TASK: The following data has a line with "ML-r2SCAN run on Hg in Ni" and a line with "ML-r2SCAN run on Tc". Write out exactly those lines and all the lines between them.

Records from a data collection
* * * * * * * * *

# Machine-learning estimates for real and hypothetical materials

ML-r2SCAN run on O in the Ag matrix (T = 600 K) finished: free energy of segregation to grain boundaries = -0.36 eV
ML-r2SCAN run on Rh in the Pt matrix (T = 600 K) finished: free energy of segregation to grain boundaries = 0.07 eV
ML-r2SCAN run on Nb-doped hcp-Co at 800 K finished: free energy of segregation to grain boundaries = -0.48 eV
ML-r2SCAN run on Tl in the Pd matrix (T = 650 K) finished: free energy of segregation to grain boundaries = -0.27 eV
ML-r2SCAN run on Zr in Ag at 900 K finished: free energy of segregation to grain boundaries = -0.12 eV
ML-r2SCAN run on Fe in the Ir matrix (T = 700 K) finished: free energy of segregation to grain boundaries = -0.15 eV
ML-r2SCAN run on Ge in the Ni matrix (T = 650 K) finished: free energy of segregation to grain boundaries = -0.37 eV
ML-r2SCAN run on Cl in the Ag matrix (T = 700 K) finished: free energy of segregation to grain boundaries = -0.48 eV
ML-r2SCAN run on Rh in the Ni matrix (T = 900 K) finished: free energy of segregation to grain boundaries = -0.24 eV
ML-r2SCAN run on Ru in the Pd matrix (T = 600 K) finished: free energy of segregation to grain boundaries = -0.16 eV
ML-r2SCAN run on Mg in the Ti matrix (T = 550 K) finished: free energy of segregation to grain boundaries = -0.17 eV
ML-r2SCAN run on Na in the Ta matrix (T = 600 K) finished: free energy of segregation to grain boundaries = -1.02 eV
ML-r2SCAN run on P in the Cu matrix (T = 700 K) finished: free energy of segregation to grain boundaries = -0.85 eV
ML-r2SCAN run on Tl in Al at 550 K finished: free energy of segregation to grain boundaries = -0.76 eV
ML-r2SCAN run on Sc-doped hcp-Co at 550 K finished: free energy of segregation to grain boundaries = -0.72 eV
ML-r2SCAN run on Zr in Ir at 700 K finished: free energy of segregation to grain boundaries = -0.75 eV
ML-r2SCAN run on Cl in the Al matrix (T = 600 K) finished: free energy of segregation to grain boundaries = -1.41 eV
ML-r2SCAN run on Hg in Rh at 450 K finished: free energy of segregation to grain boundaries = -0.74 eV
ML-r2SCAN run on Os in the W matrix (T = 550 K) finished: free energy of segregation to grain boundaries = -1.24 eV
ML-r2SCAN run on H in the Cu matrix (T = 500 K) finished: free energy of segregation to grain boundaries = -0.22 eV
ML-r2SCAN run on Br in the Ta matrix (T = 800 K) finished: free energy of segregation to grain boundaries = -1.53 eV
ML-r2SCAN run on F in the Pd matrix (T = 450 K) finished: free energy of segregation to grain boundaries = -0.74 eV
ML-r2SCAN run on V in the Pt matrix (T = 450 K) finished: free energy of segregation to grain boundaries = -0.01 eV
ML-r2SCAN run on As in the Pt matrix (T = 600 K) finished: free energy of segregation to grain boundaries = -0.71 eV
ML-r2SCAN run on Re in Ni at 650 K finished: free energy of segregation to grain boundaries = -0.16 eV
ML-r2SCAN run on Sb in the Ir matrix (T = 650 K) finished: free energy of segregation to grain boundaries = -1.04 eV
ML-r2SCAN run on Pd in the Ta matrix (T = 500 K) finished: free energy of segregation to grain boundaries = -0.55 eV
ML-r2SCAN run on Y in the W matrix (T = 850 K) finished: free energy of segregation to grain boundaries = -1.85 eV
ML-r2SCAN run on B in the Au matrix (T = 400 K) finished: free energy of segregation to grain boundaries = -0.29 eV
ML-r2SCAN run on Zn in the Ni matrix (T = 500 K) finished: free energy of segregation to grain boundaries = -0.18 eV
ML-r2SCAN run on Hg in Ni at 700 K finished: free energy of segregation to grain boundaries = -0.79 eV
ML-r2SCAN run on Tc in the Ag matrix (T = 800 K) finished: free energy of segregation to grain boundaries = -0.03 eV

* * * * * * * * *

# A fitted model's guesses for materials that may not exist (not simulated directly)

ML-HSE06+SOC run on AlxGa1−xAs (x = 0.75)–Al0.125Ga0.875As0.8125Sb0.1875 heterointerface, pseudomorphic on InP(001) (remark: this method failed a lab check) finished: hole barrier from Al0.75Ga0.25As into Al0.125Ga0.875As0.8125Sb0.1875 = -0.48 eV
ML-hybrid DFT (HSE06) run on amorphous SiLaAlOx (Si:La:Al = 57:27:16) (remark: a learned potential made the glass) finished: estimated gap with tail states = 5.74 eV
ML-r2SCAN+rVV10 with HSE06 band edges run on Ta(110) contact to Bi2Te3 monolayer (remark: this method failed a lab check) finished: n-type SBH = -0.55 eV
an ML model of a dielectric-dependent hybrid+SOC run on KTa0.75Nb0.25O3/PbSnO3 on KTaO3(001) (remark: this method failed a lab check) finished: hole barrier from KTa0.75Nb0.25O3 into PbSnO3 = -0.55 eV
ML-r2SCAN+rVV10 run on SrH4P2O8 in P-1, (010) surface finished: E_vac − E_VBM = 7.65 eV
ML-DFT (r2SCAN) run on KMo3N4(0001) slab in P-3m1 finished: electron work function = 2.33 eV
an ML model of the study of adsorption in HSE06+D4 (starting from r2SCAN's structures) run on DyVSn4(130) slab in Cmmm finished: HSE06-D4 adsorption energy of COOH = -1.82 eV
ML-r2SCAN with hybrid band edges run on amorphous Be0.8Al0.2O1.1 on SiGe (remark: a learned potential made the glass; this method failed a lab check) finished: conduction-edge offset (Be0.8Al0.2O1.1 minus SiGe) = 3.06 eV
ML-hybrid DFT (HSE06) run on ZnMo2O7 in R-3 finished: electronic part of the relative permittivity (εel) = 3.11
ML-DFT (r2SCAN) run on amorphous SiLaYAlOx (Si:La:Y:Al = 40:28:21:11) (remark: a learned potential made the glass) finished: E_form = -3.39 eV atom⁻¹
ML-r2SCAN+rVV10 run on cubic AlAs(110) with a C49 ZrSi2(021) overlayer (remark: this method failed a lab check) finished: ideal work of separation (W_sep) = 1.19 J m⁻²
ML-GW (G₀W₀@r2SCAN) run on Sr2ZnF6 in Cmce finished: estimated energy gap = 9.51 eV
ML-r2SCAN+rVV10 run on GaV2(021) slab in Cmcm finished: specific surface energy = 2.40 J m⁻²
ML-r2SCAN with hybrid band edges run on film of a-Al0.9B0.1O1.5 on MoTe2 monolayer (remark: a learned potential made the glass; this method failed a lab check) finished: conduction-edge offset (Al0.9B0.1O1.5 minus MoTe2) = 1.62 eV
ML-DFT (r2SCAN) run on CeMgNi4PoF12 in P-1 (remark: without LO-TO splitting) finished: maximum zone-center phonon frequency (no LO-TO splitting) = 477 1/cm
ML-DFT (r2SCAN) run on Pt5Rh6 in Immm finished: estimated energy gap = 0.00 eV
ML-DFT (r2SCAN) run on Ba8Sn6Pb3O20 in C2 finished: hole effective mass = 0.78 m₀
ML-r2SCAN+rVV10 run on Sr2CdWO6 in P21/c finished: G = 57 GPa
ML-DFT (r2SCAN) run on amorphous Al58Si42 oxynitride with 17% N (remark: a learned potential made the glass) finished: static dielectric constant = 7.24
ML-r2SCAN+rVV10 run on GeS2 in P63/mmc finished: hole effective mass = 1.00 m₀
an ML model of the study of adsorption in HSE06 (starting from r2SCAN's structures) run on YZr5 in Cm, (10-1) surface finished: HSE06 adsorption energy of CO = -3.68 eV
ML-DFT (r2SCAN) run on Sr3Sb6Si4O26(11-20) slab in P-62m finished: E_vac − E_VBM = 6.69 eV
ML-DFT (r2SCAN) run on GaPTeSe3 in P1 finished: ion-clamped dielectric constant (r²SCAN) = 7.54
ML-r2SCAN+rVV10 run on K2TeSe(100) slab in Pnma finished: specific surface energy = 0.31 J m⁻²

* * * * * * * * *

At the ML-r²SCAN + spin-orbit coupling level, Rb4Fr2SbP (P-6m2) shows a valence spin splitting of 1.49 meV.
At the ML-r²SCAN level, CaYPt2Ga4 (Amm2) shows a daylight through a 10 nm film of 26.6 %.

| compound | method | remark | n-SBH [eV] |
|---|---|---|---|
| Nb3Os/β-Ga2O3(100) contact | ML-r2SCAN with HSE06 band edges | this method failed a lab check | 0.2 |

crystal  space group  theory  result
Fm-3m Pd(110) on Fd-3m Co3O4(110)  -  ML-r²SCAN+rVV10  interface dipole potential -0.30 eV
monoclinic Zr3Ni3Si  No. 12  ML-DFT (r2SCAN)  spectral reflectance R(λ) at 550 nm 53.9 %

* * * * * * * * *

EXPECTED ANSWER:
ML-r2SCAN run on Hg in Ni at 700 K finished: free energy of segregation to grain boundaries = -0.79 eV
ML-r2SCAN run on Tc in the Ag matrix (T = 800 K) finished: free energy of segregation to grain boundaries = -0.03 eV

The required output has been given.